▶ _Requirement_
Scan the data below and copy each line where "orthorhombic" occurs.

**** Input data ****

Computed values

According to HSE06@PBE, an atomically thin sheet of As₂S₃ (uniaxial ΔL/L0 = -1% along the in-plane direction orthogonal to a shortest lattice vector) has a conduction band minimum below the vacuum level of 3.08 eV.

* Mo₂CP (P6₃/mmc): PBEsol C33 380.6 GPa, C44 130.9 GPa, Poisson's ratio (Voigt–Reuss–Hill average) 0.320, vL (polycrystal) 6.518 km/s, isotropic aggregate VS 3.353 km/s, θD from elastic constants 484.2 K
* Pd₃Mg (I4/mmm): PBEsol lowest zone-center optical phonon frequency (negative if imaginary) 133.2 cm-1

compound, space group, method, result
Li4RhH4, I4/m, r2SCAN, intrinsic resistivity at 300 K 15.8 uOhm cm
tetragonal MnFeAs, P4/nmm, "r²SCAN, from the Fermi surface", average plasma frequency ω_p 0.87 eV
Cs2SbCl6, I41/amd, "a calculation of effective masses (r²SCAN on HSE06's structure, without spin-orbit coupling)", "energy separation between the VBM and the opposite-spin valence band edge 0.00 eV; direction-averaged effective mass of electrons or holes, whichever is heavier (r2SCAN) 11.62 m_0"
LuFe2B6, Immm, r2SCAN, formation energy -0.43 eV per atom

Computed values

AgIn4Mg5(110) (P4/mmm, no. 123), film thickness 4.6 Å | LDA (remark: doubtful: it includes the strain energy of another functional's geometry) | surface energy γ 0.84 J m⁻²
Computed values

formula & system & method & remark & result \\
\hline
freestanding (001)-oriented Hf$_{0.5}$Zr$_{0.5}$O$_2$ thin film 8 cation layers thick, cut from the ferroelectric orthorhombic Pca2_1 phase & polar axis c, Hf and Zr in alternate planes, with 1 × (OH⁻ added on the positive face and H⁺ added on the negative face) per 26 Å² cell & r2SCAN on r2SCAN+rVV10 geometries & not checked against measurements; rough, as the bare film leaves this phase & H$_2$O uptake energy of the bare film, normalised to the number of charge pairs placed on its faces (negative if favourable) -1.292 eV \\
a free-standing (011) film of 8 cation layers cut from polar orthorhombic (Pca21) HfO2 & polar axis c, 1×2 cell, with 1 × (OH⁻ added on the positive face and H⁺ added on the negative face) per 74 Å² cell & r2SCAN on r2SCAN+rVV10 geometries & not checked against measurements; includes the effect of the field from its faces' net charge; rough, as the bare film leaves this phase & H$_2$O uptake energy of the bare film, normalised to the number of charge pairs placed on its faces (negative if favourable) 0.343 eV \\
free-standing rutile (P42/mnm) TiO$_2$(001) slab with 10 cation layers & 2×2 cell, with 4 NH3 taken up on each face per 84 Å² cell & r2SCAN+rVV10 & - & adsorption energy per NH$_3$ relative to the bare film (negative if favorable) -1.244 eV \\
a free-standing (100) film of 2 cation layers cut from polar orthorhombic (Pca21) ZrO2 & polar axis c, with 2 H2O taken up on each face per 26 Å² cell & HSE06 on r2SCAN+rVV10 geometries & the same calculation in r2SCAN+rVV10 missed its lab check; rough, as the bare film leaves this phase & adsorption energy per H$_2$O relative to the bare film (negative if favorable) -0.973 eV \\
a free-standing (0001) film of 6 cation layers cut from wurtzite (P63mc) ZnO & 2×2 cell, with 2 × (Cl⁻ added on the positive face and H⁺ added on the negative face) per 36 Å² cell & LDA on r2SCAN+rVV10 geometries & not checked against measurements; rough, as the bare film leaves this phase & HCl uptake energy of the bare film, normalised to the number of charge pairs placed on its faces (negative if favourable) -2.997 eV \\
freestanding (0001)-oriented film of wurtzite AlN (P63mc, 2 cation layers thick) & 2×2 cell, with 1 × (N³⁻ added on the positive face and N³⁻ taken off on the negative face) per 33 Å² cell, faces named by its polarization as cut & r2SCAN+rVV10 & not checked against measurements; unsure, as the film's gap is nearly or fully closed in r2SCAN+rVV10; the film left that phase as it relaxed, and what it became depends on the search; the phase may yet survive in DFT; rough, as the bare film leaves this phase & E(film with charges on its faces) − E(bare film), per charge pair 7.601 eV \\
free-standing (0001) film of 4 cation layers cut from hexagonal (P-3m1) La2O3 & indexed on a 3.9 × 3.9 × 6.1 Å cell, 2×2 cell, with 3 H2O taken up on each face per 53 Å² cell & r2SCAN+rVV10 & this method missed its lab check; the film left that phase as it relaxed, and what it became depends on the search; the phase may yet survive in DFT & adsorption energy per H$_2$O relative to the bare film (negative if favorable) -1.570 eV \\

****

▶ _Solution to this problem_
freestanding (001)-oriented Hf$_{0.5}$Zr$_{0.5}$O$_2$ thin film 8 cation layers thick, cut from the ferroelectric orthorhombic Pca2_1 phase & polar axis c, Hf and Zr in alternate planes, with 1 × (OH⁻ added on the positive face and H⁺ added on the negative face) per 26 Å² cell & r2SCAN on r2SCAN+rVV10 geometries & not checked against measurements; rough, as the bare film leaves this phase & H$_2$O uptake energy of the bare film, normalised to the number of charge pairs placed on its faces (negative if favourable) -1.292 eV \\
a free-standing (011) film of 8 cation layers cut from polar orthorhombic (Pca21) HfO2 & polar axis c, 1×2 cell, with 1 × (OH⁻ added on the positive face and H⁺ added on the negative face) per 74 Å² cell & r2SCAN on r2SCAN+rVV10 geometries & not checked against measurements; includes the effect of the field from its faces' net charge; rough, as the bare film leaves this phase & H$_2$O uptake energy of the bare film, normalised to the number of charge pairs placed on its faces (negative if favourable) 0.343 eV \\
a free-standing (100) film of 2 cation layers cut from polar orthorhombic (Pca21) ZrO2 & polar axis c, with 2 H2O taken up on each face per 26 Å² cell & HSE06 on r2SCAN+rVV10 geometries & the same calculation in r2SCAN+rVV10 missed its lab check; rough, as the bare film leaves this phase & adsorption energy per H$_2$O relative to the bare film (negative if favorable) -0.973 eV \\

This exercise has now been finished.